→ Aim of the task: Repeat the records in full, exactly.

→ Data listing:
────────

ML estimates for known or invented materials:

[ML-r²SCAN+rVV10] amorphous P7S38Se55 (remark: a learned potential made the glass): Young's modulus = 11 GPa
[ML-DFT-r2SCAN] monoclinic ordered K1.5Na0.5MoO4 (C2/c) (remark: without LO-TO splitting): highest zone-center phonon = 924 cm⁻¹
[ML-DFT-HSE06] tetragonal ordered PbZr0.2Ti0.8O3 (P4): estimated band gap = 3.3 eV
[ML-DFT-r2SCAN] trigonal Mg2ZnO3(10-12) surface (P-3m1), from the bulk band edges: ionization energy = 5.3 eV
[ML-r²SCAN+rVV10] MgInGaSe4 (I-4): bulk modulus = 37 GPa
[ML-DFT-r2SCAN] monoclinic Ba2(SnSb2)Cl2 (C2/c), for T = 300 K: isotopically pure lattice thermal conductivity = 1.2 W/(m K)
[ML-DFT-r2SCAN] tetragonal LiNi4Cu7(100) surface (P4mm): surface energy = 1.8 J/m²
[ML-DFT-r2SCAN] rhombohedral Ca(PF6)Cl (R3m): electron effective mass = 0.7 electron masses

Values estimated by a neural network for possibly hypothetical materials.

| Compound | Space group | System | Theory | Remark | Result |
|---|---|---|---|---|---|
| YRhGaSb3 | C2/m, No. 12 | (100) face | ML-r2SCAN+rVV10 | - | γ_surf 0.8 J/m² |
| C(100) (Fd-3m)/Zr3O(10-11) (R-3c) | - | - | ML-r2SCAN+rVV10 | this method failed a lab check | work of separation (WoS) 4.7 J/m² |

Task: estimate the ML-r2SCAN result for WBaRaO5 (P-1).
Answer: predicted volume deformation potential of the minimum direct band gap 0.01 eV

Task: estimate the ML-r2SCAN result for RuSrO5 (R-3c).
Answer: predicted volume deformation potential of the minimum direct band gap 0.59 eV

Q: What does ML-r2SCAN give for AlAg3I6 (C2/m)?
A: The predicted volume deformation potential of the minimum direct band gap is 0.23 eV.

Q: What does ML-r2SCAN+U give for HgFe2F6 (C2/c)?
A: The predicted volume deformation potential of the minimum direct band gap is -0.63 eV.

Q: What does ML-r2SCAN give for PbRb2P4O12 (I-4)?
A: The predicted volume deformation potential of the minimum direct band gap is -0.87 eV.

Task: estimate the ML-r2SCAN result for Rh2O2S (C2/c).
Answer: predicted volume deformation potential of the minimum direct band gap -0.65 eV

Q: What does ML-r2SCAN give for LaBiO3 (C2/c)?
A: The predicted volume deformation potential of the minimum direct band gap is 2.27 eV.

Task: estimate the ML-r2SCAN result for NiYAs (F-43m).
Answer: predicted volume deformation potential of the minimum direct band gap -2.38 eV

Q: What does ML-r2SCAN give for V3Mg2Y2AsO12 (P-3)?
A: The predicted volume deformation potential of the minimum direct band gap is 0.08 eV.

Q: What does ML-r2SCAN give for Pb2Bi2O7 (Fd-3m)?
A: The predicted volume deformation potential of the minimum direct band gap is -1.74 eV.

Task: estimate the ML-r2SCAN result for BPH4 (Pmmn).
Answer: predicted volume deformation potential of the minimum direct band gap 1.87 eV

Task: estimate the ML-r2SCAN+rVV10 result for GaBa2GeP (P2_1/m).
Answer: predicted volume deformation potential of the minimum direct band gap 0.73 eV

Task: estimate the ML-r2SCAN+U result for NiMg2Tm3O8 (R3m) (remark: 4f levels left out).
Answer: predicted volume deformation potential of the minimum direct band gap -0.57 eV

Q: What does ML-r2SCAN+rVV10 give for Zn2MgO3 (P-1)?
A: The predicted volume deformation potential of the minimum direct band gap is -2.28 eV.

Task: estimate the ML-r2SCAN+U result for GaGdO3 (R3c).
Answer: predicted volume deformation potential of the minimum direct band gap -8.26 eV

Task: estimate the ML-r2SCAN+U result for Fe3K5O6 (I-42d).
Answer: predicted volume deformation potential of the minimum direct band gap -3.09 eV

Q: What does ML-r2SCAN give for Ga2SrO4 (Cmcm)?
A: The predicted volume deformation potential of the minimum direct band gap is -7.62 eV.

Q: What does ML-r2SCAN give for KC2CuS4 (Cmcm)?
A: The predicted volume deformation potential of the minimum direct band gap is 1.22 eV.

Task: estimate the ML-r2SCAN+U result for Ag2NiSc2O6 (C2/m).
Answer: predicted volume deformation potential of the minimum direct band gap 0.21 eV

Task: estimate the ML-r2SCAN+rVV10 result for LiGeSbSe3 (P1).
Answer: predicted volume deformation potential of the minimum direct band gap 2.57 eV

Task: estimate the ML-r2SCAN+U result for MoGaCa2O6 (P2_1/c).
Answer: predicted volume deformation potential of the minimum direct band gap 0.78 eV

Task: estimate the ML-r2SCAN+U result for MgNi3F8 (R-3m).
Answer: predicted volume deformation potential of the minimum direct band gap -0.36 eV

Task: estimate the ML-r2SCAN+U result for VNa2F6 (P4_2/mnm).
Answer: predicted volume deformation potential of the minimum direct band gap -0.04 eV

Task: estimate the ML-r2SCAN+rVV10 result for HgAl2S4 (P-42m).
Answer: predicted volume deformation potential of the minimum direct band gap -2.74 eV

{"compound": "rhombohedral Sc3AsO6", "space_group": "R-3, rhombohedral", "system": "temperature: 300", "method": "ML-r²SCAN", "isotopically pure average lattice thermal conductivity at 300 K (r2SCAN, BTE) [W/m·K]": 5.9}
{"compound": "rhombohedral YAgO2", "space_group": "R-3m, rhombohedral", "method": "ML-r²SCAN", "isotopically pure average lattice thermal conductivity at 300 K (r2SCAN, BTE) [W/m·K]": 15.2}
{"compound": "trigonal Ga6GeAs4Se5", "space_group": "P-3, trigonal", "method": "ML-r2SCAN+rVV10", "isotopically pure average lattice thermal conductivity at 300 K (r2SCAN, BTE) [W/m·K]": 7.2}
{"compound": "monoclinic HfTe2S", "space_group": "P2_1/m, monoclinic", "system": "temperature: 300", "method": "ML-r2SCAN+rVV10", "isotopically pure average lattice thermal conductivity at 300 K (r2SCAN, BTE) [W/m·K]": 2.56}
Estimates, from a fitted model

# ML-estimated Debye temperature θ_D [K]
I1 Si1 Tb1 is 190
CsCoC2 is 200
Er1 Mn4 Sb1 is 300
Ge1 Pt1 Ta1 is 250
Ga2 Lu1 Ti3 (P6/mmm, #191) is 350
Cu0.6Sb0.24Pd0.0064Sn0.1536 is 260
Ca1 Co2 Sb2 (I4/mmm, #139) is 250
TaGaRh2 is 300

────────

→ Response area:
ML estimates for known or invented materials:

[ML-r²SCAN+rVV10] amorphous P7S38Se55 (remark: a learned potential made the glass): Young's modulus = 11 GPa
[ML-DFT-r2SCAN] monoclinic ordered K1.5Na0.5MoO4 (C2/c) (remark: without LO-TO splitting): highest zone-center phonon = 924 cm⁻¹
[ML-DFT-HSE06] tetragonal ordered PbZr0.2Ti0.8O3 (P4): estimated band gap = 3.3 eV
[ML-DFT-r2SCAN] trigonal Mg2ZnO3(10-12) surface (P-3m1), from the bulk band edges: ionization energy = 5.3 eV
[ML-r²SCAN+rVV10] MgInGaSe4 (I-4): bulk modulus = 37 GPa
[ML-DFT-r2SCAN] monoclinic Ba2(SnSb2)Cl2 (C2/c), for T = 300 K: isotopically pure lattice thermal conductivity = 1.2 W/(m K)
[ML-DFT-r2SCAN] tetragonal LiNi4Cu7(100) surface (P4mm): surface energy = 1.8 J/m²
[ML-DFT-r2SCAN] rhombohedral Ca(PF6)Cl (R3m): electron effective mass = 0.7 electron masses

Values estimated by a neural network for possibly hypothetical materials.

| Compound | Space group | System | Theory | Remark | Result |
|---|---|---|---|---|---|
| YRhGaSb3 | C2/m, No. 12 | (100) face | ML-r2SCAN+rVV10 | - | γ_surf 0.8 J/m² |
| C(100) (Fd-3m)/Zr3O(10-11) (R-3c) | - | - | ML-r2SCAN+rVV10 | this method failed a lab check | work of separation (WoS) 4.7 J/m² |

Task: estimate the ML-r2SCAN result for WBaRaO5 (P-1).
Answer: predicted volume deformation potential of the minimum direct band gap 0.01 eV

Task: estimate the ML-r2SCAN result for RuSrO5 (R-3c).
Answer: predicted volume deformation potential of the minimum direct band gap 0.59 eV

Q: What does ML-r2SCAN give for AlAg3I6 (C2/m)?
A: The predicted volume deformation potential of the minimum direct band gap is 0.23 eV.

Q: What does ML-r2SCAN+U give for HgFe2F6 (C2/c)?
A: The predicted volume deformation potential of the minimum direct band gap is -0.63 eV.

Q: What does ML-r2SCAN give for PbRb2P4O12 (I-4)?
A: The predicted volume deformation potential of the minimum direct band gap is -0.87 eV.

Task: estimate the ML-r2SCAN result for Rh2O2S (C2/c).
Answer: predicted volume deformation potential of the minimum direct band gap -0.65 eV

Q: What does ML-r2SCAN give for LaBiO3 (C2/c)?
A: The predicted volume deformation potential of the minimum direct band gap is 2.27 eV.

Task: estimate the ML-r2SCAN result for NiYAs (F-43m).
Answer: predicted volume deformation potential of the minimum direct band gap -2.38 eV

Q: What does ML-r2SCAN give for V3Mg2Y2AsO12 (P-3)?
A: The predicted volume deformation potential of the minimum direct band gap is 0.08 eV.

Q: What does ML-r2SCAN give for Pb2Bi2O7 (Fd-3m)?
A: The predicted volume deformation potential of the minimum direct band gap is -1.74 eV.

Task: estimate the ML-r2SCAN result for BPH4 (Pmmn).
Answer: predicted volume deformation potential of the minimum direct band gap 1.87 eV

Task: estimate the ML-r2SCAN+rVV10 result for GaBa2GeP (P2_1/m).
Answer: predicted volume deformation potential of the minimum direct band gap 0.73 eV

Task: estimate the ML-r2SCAN+U result for NiMg2Tm3O8 (R3m) (remark: 4f levels left out).
Answer: predicted volume deformation potential of the minimum direct band gap -0.57 eV

Q: What does ML-r2SCAN+rVV10 give for Zn2MgO3 (P-1)?
A: The predicted volume deformation potential of the minimum direct band gap is -2.28 eV.

Task: estimate the ML-r2SCAN+U result for GaGdO3 (R3c).
Answer: predicted volume deformation potential of the minimum direct band gap -8.26 eV

Task: estimate the ML-r2SCAN+U result for Fe3K5O6 (I-42d).
Answer: predicted volume deformation potential of the minimum direct band gap -3.09 eV

Q: What does ML-r2SCAN give for Ga2SrO4 (Cmcm)?
A: The predicted volume deformation potential of the minimum direct band gap is -7.62 eV.

Q: What does ML-r2SCAN give for KC2CuS4 (Cmcm)?
A: The predicted volume deformation potential of the minimum direct band gap is 1.22 eV.

Task: estimate the ML-r2SCAN+U result for Ag2NiSc2O6 (C2/m).
Answer: predicted volume deformation potential of the minimum direct band gap 0.21 eV

Task: estimate the ML-r2SCAN+rVV10 result for LiGeSbSe3 (P1).
Answer: predicted volume deformation potential of the minimum direct band gap 2.57 eV

Task: estimate the ML-r2SCAN+U result for MoGaCa2O6 (P2_1/c).
Answer: predicted volume deformation potential of the minimum direct band gap 0.78 eV

Task: estimate the ML-r2SCAN+U result for MgNi3F8 (R-3m).
Answer: predicted volume deformation potential of the minimum direct band gap -0.36 eV

Task: estimate the ML-r2SCAN+U result for VNa2F6 (P4_2/mnm).
Answer: predicted volume deformation potential of the minimum direct band gap -0.04 eV

Task: estimate the ML-r2SCAN+rVV10 result for HgAl2S4 (P-42m).
Answer: predicted volume deformation potential of the minimum direct band gap -2.74 eV

{"compound": "rhombohedral Sc3AsO6", "space_group": "R-3, rhombohedral", "system": "temperature: 300", "method": "ML-r²SCAN", "isotopically pure average lattice thermal conductivity at 300 K (r2SCAN, BTE) [W/m·K]": 5.9}
{"compound": "rhombohedral YAgO2", "space_group": "R-3m, rhombohedral", "method": "ML-r²SCAN", "isotopically pure average lattice thermal conductivity at 300 K (r2SCAN, BTE) [W/m·K]": 15.2}
{"compound": "trigonal Ga6GeAs4Se5", "space_group": "P-3, trigonal", "method": "ML-r2SCAN+rVV10", "isotopically pure average lattice thermal conductivity at 300 K (r2SCAN, BTE) [W/m·K]": 7.2}
{"compound": "monoclinic HfTe2S", "space_group": "P2_1/m, monoclinic", "system": "temperature: 300", "method": "ML-r2SCAN+rVV10", "isotopically pure average lattice thermal conductivity at 300 K (r2SCAN, BTE) [W/m·K]": 2.56}
Estimates, from a fitted model

# ML-estimated Debye temperature θ_D [K]
I1 Si1 Tb1 is 190
CsCoC2 is 200
Er1 Mn4 Sb1 is 300
Ge1 Pt1 Ta1 is 250
Ga2 Lu1 Ti3 (P6/mmm, #191) is 350
Cu0.6Sb0.24Pd0.0064Sn0.1536 is 260
Ca1 Co2 Sb2 (I4/mmm, #139) is 250
TaGaRh2 is 300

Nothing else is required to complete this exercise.